_WHAT YOU HAVE TO DO:_
Repeat, line for line, the entries below from the first line to the line containing "amorphous Mg40As40Sr20 oxide, -, ML-r²SCAN, a", counting both ends.

_MATERIAL FOR THE TASK:_
____

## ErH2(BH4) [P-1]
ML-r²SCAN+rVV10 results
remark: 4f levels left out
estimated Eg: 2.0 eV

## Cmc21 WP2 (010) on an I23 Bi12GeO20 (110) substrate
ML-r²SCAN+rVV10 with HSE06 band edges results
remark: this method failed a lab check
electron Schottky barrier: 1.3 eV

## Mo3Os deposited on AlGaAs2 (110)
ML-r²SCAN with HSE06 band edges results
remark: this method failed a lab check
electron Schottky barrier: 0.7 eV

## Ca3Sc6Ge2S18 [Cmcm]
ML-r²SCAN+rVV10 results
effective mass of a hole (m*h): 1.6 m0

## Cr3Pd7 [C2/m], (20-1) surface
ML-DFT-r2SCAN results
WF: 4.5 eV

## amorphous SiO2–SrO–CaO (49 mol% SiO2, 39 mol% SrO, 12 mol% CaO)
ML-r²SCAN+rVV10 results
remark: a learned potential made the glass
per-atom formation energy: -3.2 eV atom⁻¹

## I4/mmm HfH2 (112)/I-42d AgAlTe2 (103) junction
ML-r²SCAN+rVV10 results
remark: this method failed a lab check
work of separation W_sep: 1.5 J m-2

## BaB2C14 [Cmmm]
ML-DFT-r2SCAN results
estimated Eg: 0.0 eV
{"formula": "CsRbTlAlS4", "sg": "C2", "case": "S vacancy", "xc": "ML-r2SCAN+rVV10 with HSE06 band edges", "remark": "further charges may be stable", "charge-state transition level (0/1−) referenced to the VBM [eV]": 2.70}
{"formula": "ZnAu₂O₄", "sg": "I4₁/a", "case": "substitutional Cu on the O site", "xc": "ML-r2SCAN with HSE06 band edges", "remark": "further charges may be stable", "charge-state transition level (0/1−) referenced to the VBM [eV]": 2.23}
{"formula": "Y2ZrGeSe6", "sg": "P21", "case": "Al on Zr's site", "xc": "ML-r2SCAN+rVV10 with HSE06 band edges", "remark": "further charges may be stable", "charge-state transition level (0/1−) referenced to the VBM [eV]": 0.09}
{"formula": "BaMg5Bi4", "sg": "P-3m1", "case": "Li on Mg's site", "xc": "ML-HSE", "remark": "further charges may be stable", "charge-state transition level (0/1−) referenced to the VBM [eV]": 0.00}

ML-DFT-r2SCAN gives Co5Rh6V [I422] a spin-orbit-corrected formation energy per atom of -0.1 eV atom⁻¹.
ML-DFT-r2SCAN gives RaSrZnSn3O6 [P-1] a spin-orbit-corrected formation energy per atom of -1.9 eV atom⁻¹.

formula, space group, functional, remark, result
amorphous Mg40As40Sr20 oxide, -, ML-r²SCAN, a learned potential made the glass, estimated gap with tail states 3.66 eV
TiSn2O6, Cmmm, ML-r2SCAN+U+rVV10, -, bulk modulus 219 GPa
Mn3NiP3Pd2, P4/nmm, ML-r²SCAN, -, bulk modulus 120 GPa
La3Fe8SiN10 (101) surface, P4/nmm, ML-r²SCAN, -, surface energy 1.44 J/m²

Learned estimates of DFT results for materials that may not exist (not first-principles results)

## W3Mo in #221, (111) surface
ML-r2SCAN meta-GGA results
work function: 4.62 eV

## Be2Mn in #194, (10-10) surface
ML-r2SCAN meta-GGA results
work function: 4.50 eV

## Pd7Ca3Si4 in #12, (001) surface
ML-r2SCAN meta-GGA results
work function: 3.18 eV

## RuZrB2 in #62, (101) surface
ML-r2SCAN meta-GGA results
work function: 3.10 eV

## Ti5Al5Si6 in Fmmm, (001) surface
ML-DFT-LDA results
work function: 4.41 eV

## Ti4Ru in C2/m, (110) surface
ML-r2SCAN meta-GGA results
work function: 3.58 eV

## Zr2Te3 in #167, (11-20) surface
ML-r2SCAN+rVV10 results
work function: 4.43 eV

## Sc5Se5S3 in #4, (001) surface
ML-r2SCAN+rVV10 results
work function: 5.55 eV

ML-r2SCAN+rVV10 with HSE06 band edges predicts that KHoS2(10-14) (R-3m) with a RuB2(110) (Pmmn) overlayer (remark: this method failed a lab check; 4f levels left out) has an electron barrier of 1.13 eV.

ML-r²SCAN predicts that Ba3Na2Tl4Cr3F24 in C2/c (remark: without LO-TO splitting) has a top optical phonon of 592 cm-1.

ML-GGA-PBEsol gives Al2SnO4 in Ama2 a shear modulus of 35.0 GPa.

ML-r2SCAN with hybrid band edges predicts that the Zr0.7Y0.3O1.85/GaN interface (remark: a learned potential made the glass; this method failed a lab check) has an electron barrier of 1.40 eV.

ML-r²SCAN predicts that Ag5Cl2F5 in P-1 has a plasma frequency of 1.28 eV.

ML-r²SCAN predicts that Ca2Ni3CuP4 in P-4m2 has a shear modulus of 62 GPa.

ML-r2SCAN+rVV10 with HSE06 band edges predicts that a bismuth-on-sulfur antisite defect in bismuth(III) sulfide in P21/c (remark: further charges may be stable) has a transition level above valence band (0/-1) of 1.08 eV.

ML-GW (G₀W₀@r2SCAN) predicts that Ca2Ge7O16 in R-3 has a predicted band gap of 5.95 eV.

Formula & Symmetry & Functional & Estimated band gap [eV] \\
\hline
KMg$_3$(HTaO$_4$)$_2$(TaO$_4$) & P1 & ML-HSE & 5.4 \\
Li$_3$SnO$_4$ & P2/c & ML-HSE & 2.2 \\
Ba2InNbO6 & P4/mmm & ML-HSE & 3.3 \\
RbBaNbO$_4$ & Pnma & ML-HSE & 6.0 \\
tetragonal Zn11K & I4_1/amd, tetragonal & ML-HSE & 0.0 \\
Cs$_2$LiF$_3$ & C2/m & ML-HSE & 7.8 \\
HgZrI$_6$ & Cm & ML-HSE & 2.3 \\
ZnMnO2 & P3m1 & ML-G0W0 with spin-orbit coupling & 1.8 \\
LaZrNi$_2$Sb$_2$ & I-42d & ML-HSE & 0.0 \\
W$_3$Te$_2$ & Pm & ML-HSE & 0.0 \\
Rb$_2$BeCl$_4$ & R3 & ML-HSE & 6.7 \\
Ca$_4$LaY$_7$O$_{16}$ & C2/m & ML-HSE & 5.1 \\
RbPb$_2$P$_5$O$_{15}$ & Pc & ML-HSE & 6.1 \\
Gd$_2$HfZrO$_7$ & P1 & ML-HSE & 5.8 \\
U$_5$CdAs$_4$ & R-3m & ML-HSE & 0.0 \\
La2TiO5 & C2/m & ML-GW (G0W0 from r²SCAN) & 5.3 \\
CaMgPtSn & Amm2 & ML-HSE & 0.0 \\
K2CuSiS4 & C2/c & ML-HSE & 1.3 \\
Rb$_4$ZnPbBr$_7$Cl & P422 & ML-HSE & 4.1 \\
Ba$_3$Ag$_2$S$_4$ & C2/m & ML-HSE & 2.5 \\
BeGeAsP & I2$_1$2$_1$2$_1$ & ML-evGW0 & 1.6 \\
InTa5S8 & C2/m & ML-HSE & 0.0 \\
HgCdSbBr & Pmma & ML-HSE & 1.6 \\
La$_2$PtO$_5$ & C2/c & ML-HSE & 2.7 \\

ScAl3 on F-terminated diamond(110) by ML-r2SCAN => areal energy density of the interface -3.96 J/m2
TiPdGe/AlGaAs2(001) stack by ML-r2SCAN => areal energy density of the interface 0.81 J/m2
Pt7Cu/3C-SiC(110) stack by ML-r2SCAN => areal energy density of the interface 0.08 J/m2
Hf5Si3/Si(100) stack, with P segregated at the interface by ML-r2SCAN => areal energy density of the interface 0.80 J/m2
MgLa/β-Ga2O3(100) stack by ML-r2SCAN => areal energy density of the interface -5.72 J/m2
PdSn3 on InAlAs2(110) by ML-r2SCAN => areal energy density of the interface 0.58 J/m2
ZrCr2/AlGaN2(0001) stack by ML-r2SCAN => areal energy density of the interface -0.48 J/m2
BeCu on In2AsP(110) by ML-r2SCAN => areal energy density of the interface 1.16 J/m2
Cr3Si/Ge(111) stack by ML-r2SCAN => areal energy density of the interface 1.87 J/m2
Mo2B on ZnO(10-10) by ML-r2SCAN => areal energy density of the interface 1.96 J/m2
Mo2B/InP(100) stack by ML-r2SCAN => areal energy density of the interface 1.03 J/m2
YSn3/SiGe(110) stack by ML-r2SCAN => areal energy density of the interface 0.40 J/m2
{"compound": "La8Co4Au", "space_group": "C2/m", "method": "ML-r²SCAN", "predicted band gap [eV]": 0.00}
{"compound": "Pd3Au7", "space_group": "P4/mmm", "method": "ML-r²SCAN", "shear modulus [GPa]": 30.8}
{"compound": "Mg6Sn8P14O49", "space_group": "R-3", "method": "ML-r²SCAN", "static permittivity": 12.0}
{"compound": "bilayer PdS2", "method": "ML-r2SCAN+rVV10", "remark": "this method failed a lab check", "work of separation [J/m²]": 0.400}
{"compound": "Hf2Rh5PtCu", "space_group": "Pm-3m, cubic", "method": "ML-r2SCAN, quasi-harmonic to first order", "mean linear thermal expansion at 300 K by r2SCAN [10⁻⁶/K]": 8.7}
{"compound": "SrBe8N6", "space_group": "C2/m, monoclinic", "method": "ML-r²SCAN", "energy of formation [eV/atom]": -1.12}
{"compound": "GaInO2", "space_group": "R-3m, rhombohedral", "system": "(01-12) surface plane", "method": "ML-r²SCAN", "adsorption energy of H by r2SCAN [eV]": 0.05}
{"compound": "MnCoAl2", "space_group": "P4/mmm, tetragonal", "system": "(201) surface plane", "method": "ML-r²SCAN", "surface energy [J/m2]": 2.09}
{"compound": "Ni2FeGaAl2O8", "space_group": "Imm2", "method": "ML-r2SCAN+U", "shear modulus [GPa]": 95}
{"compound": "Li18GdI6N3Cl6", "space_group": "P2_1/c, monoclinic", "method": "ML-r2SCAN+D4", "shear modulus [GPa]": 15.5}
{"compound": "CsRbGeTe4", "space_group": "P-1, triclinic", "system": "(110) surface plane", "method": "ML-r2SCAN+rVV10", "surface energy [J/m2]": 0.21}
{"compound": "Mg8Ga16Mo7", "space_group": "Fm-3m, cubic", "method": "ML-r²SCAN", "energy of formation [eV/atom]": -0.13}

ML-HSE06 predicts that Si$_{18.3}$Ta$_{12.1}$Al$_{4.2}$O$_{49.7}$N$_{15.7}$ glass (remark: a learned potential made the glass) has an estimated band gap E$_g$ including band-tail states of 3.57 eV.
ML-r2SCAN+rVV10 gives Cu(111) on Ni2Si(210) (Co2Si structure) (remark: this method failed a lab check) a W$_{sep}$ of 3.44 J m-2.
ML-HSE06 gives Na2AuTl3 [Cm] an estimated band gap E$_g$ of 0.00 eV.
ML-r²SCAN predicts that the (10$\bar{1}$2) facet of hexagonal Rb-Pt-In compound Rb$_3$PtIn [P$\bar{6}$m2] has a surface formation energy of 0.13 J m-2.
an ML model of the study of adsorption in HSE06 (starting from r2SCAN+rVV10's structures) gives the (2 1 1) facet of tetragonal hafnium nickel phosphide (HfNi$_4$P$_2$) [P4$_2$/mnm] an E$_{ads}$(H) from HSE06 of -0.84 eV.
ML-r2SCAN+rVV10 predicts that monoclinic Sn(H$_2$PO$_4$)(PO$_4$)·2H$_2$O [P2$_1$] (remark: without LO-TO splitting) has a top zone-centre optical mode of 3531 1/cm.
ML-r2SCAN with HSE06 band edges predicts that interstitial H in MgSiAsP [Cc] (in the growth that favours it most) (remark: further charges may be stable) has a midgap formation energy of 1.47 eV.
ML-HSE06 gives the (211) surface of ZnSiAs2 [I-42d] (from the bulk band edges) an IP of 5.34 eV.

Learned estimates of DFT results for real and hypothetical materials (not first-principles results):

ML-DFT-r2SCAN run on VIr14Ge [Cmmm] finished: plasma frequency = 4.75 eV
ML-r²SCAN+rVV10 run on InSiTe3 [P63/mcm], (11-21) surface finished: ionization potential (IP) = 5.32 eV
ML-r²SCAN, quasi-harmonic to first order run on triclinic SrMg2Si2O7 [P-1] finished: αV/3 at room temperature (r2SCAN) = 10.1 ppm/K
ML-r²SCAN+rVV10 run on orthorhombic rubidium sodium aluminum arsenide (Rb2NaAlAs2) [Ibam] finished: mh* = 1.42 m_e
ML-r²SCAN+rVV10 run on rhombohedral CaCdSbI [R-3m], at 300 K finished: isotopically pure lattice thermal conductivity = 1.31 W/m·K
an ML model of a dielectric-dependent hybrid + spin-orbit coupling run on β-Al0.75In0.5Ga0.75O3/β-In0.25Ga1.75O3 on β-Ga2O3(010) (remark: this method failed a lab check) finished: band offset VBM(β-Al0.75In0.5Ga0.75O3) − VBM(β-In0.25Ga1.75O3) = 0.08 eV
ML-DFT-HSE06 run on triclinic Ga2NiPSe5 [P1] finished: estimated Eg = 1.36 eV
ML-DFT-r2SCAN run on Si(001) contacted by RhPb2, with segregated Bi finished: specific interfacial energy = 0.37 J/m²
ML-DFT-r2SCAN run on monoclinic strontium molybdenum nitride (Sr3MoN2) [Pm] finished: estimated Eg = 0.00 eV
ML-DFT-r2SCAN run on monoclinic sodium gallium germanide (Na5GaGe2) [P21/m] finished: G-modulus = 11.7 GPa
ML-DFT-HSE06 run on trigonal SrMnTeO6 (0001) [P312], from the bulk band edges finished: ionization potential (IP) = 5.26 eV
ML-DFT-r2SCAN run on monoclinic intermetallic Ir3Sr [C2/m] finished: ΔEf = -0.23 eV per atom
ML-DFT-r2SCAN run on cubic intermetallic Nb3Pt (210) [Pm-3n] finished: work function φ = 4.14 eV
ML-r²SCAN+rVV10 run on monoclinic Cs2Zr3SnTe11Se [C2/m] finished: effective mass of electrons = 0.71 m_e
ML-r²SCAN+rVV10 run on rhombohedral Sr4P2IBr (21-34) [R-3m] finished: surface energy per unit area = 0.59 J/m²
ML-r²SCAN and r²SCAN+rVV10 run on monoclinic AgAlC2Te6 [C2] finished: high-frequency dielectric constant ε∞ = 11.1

____

_TASK SOLUTION:_
## ErH2(BH4) [P-1]
ML-r²SCAN+rVV10 results
remark: 4f levels left out
estimated Eg: 2.0 eV

## Cmc21 WP2 (010) on an I23 Bi12GeO20 (110) substrate
ML-r²SCAN+rVV10 with HSE06 band edges results
remark: this method failed a lab check
electron Schottky barrier: 1.3 eV

## Mo3Os deposited on AlGaAs2 (110)
ML-r²SCAN with HSE06 band edges results
remark: this method failed a lab check
electron Schottky barrier: 0.7 eV

## Ca3Sc6Ge2S18 [Cmcm]
ML-r²SCAN+rVV10 results
effective mass of a hole (m*h): 1.6 m0

## Cr3Pd7 [C2/m], (20-1) surface
ML-DFT-r2SCAN results
WF: 4.5 eV

## amorphous SiO2–SrO–CaO (49 mol% SiO2, 39 mol% SrO, 12 mol% CaO)
ML-r²SCAN+rVV10 results
remark: a learned potential made the glass
per-atom formation energy: -3.2 eV atom⁻¹

## I4/mmm HfH2 (112)/I-42d AgAlTe2 (103) junction
ML-r²SCAN+rVV10 results
remark: this method failed a lab check
work of separation W_sep: 1.5 J m-2

## BaB2C14 [Cmmm]
ML-DFT-r2SCAN results
estimated Eg: 0.0 eV
{"formula": "CsRbTlAlS4", "sg": "C2", "case": "S vacancy", "xc": "ML-r2SCAN+rVV10 with HSE06 band edges", "remark": "further charges may be stable", "charge-state transition level (0/1−) referenced to the VBM [eV]": 2.70}
{"formula": "ZnAu₂O₄", "sg": "I4₁/a", "case": "substitutional Cu on the O site", "xc": "ML-r2SCAN with HSE06 band edges", "remark": "further charges may be stable", "charge-state transition level (0/1−) referenced to the VBM [eV]": 2.23}
{"formula": "Y2ZrGeSe6", "sg": "P21", "case": "Al on Zr's site", "xc": "ML-r2SCAN+rVV10 with HSE06 band edges", "remark": "further charges may be stable", "charge-state transition level (0/1−) referenced to the VBM [eV]": 0.09}
{"formula": "BaMg5Bi4", "sg": "P-3m1", "case": "Li on Mg's site", "xc": "ML-HSE", "remark": "further charges may be stable", "charge-state transition level (0/1−) referenced to the VBM [eV]": 0.00}

ML-DFT-r2SCAN gives Co5Rh6V [I422] a spin-orbit-corrected formation energy per atom of -0.1 eV atom⁻¹.
ML-DFT-r2SCAN gives RaSrZnSn3O6 [P-1] a spin-orbit-corrected formation energy per atom of -1.9 eV atom⁻¹.

formula, space group, functional, remark, result
amorphous Mg40As40Sr20 oxide, -, ML-r²SCAN, a learned potential made the glass, estimated gap with tail states 3.66 eV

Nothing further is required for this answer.